From the line below that contains "functional: r2SCAN+SOC" to the line that contains "According to DFT-PBEsol, a", repeat every line exactly, both ends included, and nothing else.

Segment Start: Listed records

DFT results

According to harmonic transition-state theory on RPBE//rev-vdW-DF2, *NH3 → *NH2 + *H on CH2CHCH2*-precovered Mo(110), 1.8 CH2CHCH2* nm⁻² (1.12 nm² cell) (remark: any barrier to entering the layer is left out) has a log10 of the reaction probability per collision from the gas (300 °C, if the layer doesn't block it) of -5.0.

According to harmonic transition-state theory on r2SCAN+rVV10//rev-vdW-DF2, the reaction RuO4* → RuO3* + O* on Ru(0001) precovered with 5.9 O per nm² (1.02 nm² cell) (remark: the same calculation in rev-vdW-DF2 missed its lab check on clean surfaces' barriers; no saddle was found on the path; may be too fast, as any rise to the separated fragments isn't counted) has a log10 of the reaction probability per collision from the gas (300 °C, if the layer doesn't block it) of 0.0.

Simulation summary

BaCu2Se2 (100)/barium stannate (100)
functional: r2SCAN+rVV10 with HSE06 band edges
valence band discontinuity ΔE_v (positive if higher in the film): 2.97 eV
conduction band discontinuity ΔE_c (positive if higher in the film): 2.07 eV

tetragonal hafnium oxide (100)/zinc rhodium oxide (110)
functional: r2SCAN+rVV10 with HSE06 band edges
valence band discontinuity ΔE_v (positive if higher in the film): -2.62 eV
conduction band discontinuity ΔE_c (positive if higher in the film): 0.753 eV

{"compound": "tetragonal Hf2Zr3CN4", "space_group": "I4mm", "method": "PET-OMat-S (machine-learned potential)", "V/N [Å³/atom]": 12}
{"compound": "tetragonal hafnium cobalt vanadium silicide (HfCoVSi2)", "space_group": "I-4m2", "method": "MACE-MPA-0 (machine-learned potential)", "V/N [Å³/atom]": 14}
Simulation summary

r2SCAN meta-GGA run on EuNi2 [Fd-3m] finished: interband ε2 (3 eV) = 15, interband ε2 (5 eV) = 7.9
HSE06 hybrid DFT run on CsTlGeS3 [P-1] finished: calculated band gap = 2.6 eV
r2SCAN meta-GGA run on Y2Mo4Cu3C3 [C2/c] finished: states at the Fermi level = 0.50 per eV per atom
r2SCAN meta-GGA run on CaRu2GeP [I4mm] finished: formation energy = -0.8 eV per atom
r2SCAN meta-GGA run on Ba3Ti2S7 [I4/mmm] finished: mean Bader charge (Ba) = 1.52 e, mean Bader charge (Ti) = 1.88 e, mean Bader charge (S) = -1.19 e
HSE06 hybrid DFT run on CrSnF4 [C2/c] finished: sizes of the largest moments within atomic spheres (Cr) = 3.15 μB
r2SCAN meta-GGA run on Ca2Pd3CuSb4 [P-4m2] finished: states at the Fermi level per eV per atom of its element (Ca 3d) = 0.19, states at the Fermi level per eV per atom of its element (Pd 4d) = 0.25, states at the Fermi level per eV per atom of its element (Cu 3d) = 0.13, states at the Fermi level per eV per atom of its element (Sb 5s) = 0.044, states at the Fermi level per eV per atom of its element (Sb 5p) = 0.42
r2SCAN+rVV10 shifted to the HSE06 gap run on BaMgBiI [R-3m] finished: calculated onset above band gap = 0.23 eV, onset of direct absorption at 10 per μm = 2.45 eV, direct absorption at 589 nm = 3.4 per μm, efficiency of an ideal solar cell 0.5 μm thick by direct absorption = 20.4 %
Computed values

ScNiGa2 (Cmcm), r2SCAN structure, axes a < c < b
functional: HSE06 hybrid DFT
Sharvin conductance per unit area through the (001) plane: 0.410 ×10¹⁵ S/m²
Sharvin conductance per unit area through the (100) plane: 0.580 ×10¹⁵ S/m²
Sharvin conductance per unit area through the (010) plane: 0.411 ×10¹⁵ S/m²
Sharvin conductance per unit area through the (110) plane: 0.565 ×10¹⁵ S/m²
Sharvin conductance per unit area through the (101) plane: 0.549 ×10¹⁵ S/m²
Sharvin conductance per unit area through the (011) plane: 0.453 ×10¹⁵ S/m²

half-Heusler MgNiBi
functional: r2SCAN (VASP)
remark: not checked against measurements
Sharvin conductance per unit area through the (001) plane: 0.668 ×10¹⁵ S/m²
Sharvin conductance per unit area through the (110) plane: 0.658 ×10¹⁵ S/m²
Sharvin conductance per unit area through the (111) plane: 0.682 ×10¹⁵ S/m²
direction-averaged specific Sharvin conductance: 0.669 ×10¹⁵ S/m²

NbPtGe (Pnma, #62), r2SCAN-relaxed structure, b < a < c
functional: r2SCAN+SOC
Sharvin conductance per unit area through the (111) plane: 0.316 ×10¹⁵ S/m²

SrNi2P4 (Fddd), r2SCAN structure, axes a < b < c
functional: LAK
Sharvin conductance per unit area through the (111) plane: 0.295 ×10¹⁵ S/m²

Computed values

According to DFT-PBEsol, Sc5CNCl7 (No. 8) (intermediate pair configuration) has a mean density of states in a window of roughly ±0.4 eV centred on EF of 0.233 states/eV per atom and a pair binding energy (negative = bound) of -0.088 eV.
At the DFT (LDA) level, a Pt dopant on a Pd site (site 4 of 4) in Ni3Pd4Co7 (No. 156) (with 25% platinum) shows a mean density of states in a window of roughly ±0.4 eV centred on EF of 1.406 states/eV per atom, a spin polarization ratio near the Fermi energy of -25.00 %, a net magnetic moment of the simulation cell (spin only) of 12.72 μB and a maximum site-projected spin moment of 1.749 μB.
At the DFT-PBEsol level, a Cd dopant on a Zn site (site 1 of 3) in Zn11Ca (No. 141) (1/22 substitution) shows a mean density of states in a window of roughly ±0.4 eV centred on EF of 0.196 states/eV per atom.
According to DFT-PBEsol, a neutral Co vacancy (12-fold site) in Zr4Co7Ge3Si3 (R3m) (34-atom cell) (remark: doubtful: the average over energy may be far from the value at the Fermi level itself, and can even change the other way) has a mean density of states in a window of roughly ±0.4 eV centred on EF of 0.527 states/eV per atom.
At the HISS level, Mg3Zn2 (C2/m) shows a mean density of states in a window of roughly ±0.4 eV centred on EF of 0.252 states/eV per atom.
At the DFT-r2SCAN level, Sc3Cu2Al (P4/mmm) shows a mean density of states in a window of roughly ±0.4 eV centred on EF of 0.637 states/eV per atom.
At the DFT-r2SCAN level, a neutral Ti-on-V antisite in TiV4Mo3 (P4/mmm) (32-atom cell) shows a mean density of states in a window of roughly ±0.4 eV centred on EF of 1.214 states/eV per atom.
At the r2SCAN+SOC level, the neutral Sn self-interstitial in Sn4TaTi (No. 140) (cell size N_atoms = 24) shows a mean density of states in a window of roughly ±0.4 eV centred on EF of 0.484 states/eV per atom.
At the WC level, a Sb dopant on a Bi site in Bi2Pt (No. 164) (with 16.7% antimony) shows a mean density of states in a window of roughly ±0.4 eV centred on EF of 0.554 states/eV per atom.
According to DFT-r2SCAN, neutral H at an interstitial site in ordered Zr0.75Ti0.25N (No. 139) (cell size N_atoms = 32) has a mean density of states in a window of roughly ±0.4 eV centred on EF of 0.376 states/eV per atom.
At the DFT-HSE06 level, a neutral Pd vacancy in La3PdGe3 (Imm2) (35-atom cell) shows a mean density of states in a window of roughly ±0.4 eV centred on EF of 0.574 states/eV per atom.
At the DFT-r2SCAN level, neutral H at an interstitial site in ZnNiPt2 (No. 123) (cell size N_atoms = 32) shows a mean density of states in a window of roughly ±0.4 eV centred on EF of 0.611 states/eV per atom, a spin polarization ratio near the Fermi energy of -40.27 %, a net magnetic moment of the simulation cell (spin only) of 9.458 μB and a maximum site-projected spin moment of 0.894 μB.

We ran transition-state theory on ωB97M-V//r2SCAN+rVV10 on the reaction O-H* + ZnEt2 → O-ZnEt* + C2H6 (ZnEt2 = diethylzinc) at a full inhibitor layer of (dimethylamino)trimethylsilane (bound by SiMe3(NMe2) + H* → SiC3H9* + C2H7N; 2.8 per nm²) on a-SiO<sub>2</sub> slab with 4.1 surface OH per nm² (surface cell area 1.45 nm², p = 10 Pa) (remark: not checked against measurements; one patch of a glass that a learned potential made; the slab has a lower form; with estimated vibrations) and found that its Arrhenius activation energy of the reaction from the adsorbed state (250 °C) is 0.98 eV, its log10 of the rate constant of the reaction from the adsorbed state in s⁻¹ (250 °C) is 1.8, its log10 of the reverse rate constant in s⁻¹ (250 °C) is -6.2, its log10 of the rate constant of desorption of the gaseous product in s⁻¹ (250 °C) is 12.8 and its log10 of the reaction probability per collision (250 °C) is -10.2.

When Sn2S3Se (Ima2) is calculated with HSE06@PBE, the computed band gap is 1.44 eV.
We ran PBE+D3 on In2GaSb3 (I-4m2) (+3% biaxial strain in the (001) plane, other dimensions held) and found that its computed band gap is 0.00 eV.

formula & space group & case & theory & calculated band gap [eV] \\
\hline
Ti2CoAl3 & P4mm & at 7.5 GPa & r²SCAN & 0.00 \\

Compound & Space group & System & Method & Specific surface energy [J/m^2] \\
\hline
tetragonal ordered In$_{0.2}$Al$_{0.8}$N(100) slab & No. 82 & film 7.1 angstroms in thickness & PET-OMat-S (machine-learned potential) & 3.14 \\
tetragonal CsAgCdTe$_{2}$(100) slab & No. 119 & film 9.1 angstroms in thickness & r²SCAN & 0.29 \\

Segment End: Listed records

**Worked solution:**
functional: r2SCAN+SOC
Sharvin conductance per unit area through the (111) plane: 0.316 ×10¹⁵ S/m²

SrNi2P4 (Fddd), r2SCAN structure, axes a < b < c
functional: LAK
Sharvin conductance per unit area through the (111) plane: 0.295 ×10¹⁵ S/m²

Computed values

According to DFT-PBEsol, Sc5CNCl7 (No. 8) (intermediate pair configuration) has a mean density of states in a window of roughly ±0.4 eV centred on EF of 0.233 states/eV per atom and a pair binding energy (negative = bound) of -0.088 eV.
At the DFT (LDA) level, a Pt dopant on a Pd site (site 4 of 4) in Ni3Pd4Co7 (No. 156) (with 25% platinum) shows a mean density of states in a window of roughly ±0.4 eV centred on EF of 1.406 states/eV per atom, a spin polarization ratio near the Fermi energy of -25.00 %, a net magnetic moment of the simulation cell (spin only) of 12.72 μB and a maximum site-projected spin moment of 1.749 μB.
At the DFT-PBEsol level, a Cd dopant on a Zn site (site 1 of 3) in Zn11Ca (No. 141) (1/22 substitution) shows a mean density of states in a window of roughly ±0.4 eV centred on EF of 0.196 states/eV per atom.
According to DFT-PBEsol, a neutral Co vacancy (12-fold site) in Zr4Co7Ge3Si3 (R3m) (34-atom cell) (remark: doubtful: the average over energy may be far from the value at the Fermi level itself, and can even change the other way) has a mean density of states in a window of roughly ±0.4 eV centred on EF of 0.527 states/eV per atom.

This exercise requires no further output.